GOAL OF THE EXERCISE: The lines to be extracted run from the start of the listing through the line containing "With PBEsol ΔSCF"; copy them exactly and nothing else.

SUPPLIED MATERIAL:

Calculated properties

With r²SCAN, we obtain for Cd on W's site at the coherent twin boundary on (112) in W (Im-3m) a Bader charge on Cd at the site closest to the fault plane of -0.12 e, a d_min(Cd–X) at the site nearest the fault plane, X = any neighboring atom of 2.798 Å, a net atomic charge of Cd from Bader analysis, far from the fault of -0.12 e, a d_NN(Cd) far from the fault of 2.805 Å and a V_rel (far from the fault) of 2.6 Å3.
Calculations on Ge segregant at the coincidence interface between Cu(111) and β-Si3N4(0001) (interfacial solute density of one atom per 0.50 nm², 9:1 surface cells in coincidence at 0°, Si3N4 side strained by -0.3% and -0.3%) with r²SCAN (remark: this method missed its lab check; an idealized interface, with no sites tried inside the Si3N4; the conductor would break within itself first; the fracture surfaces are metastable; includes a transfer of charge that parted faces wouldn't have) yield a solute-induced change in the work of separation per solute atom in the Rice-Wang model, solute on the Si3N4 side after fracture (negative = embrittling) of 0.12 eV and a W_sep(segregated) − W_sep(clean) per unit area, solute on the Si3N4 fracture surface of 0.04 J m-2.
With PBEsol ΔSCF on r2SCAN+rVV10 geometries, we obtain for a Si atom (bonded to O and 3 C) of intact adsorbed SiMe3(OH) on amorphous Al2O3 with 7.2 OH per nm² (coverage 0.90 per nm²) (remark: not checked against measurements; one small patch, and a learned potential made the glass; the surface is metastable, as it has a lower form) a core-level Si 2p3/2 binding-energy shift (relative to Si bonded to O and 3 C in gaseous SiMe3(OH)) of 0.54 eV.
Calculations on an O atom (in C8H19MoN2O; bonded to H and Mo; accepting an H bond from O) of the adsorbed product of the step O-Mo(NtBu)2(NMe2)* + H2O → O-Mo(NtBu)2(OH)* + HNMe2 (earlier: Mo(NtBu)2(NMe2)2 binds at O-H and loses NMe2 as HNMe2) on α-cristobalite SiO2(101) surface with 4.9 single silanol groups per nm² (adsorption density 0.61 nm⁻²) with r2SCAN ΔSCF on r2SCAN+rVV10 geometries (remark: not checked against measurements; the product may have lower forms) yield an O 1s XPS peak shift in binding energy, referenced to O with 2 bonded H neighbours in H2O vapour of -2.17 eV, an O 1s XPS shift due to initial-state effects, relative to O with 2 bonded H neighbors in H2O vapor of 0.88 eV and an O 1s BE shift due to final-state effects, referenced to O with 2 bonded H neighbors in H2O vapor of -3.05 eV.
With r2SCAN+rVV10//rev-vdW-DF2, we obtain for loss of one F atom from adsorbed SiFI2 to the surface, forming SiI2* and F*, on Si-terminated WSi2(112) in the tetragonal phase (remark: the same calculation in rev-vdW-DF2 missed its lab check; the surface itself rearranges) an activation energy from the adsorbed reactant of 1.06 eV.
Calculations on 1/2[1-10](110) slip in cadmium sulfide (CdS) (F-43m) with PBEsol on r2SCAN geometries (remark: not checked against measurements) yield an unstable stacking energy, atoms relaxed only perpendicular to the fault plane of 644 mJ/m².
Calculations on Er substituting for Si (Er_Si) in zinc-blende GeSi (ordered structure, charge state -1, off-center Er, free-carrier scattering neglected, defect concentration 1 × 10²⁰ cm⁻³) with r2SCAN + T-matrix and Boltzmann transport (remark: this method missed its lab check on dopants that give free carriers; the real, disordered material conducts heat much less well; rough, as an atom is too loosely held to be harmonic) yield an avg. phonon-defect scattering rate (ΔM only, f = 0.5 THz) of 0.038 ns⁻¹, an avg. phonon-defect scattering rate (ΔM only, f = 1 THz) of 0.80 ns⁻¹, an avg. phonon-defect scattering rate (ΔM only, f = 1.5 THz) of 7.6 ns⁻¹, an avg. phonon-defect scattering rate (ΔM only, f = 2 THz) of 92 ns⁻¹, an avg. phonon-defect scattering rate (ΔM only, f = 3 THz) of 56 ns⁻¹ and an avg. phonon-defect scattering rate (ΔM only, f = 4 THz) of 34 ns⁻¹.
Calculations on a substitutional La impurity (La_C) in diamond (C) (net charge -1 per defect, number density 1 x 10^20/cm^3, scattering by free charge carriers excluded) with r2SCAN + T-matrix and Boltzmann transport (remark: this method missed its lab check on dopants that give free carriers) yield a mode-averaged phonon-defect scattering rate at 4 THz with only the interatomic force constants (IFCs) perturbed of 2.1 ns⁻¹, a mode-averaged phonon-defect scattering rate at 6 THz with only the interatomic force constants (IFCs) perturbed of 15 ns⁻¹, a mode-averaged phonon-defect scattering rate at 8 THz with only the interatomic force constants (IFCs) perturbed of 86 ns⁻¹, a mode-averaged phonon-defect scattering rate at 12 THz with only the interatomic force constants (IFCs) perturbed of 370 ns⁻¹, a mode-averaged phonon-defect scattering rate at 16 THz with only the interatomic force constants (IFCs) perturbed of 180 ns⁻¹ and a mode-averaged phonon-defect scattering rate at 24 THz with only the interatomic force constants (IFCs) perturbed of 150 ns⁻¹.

FINISHED EXERCISE:
Calculated properties

With r²SCAN, we obtain for Cd on W's site at the coherent twin boundary on (112) in W (Im-3m) a Bader charge on Cd at the site closest to the fault plane of -0.12 e, a d_min(Cd–X) at the site nearest the fault plane, X = any neighboring atom of 2.798 Å, a net atomic charge of Cd from Bader analysis, far from the fault of -0.12 e, a d_NN(Cd) far from the fault of 2.805 Å and a V_rel (far from the fault) of 2.6 Å3.
Calculations on Ge segregant at the coincidence interface between Cu(111) and β-Si3N4(0001) (interfacial solute density of one atom per 0.50 nm², 9:1 surface cells in coincidence at 0°, Si3N4 side strained by -0.3% and -0.3%) with r²SCAN (remark: this method missed its lab check; an idealized interface, with no sites tried inside the Si3N4; the conductor would break within itself first; the fracture surfaces are metastable; includes a transfer of charge that parted faces wouldn't have) yield a solute-induced change in the work of separation per solute atom in the Rice-Wang model, solute on the Si3N4 side after fracture (negative = embrittling) of 0.12 eV and a W_sep(segregated) − W_sep(clean) per unit area, solute on the Si3N4 fracture surface of 0.04 J m-2.
With PBEsol ΔSCF on r2SCAN+rVV10 geometries, we obtain for a Si atom (bonded to O and 3 C) of intact adsorbed SiMe3(OH) on amorphous Al2O3 with 7.2 OH per nm² (coverage 0.90 per nm²) (remark: not checked against measurements; one small patch, and a learned potential made the glass; the surface is metastable, as it has a lower form) a core-level Si 2p3/2 binding-energy shift (relative to Si bonded to O and 3 C in gaseous SiMe3(OH)) of 0.54 eV.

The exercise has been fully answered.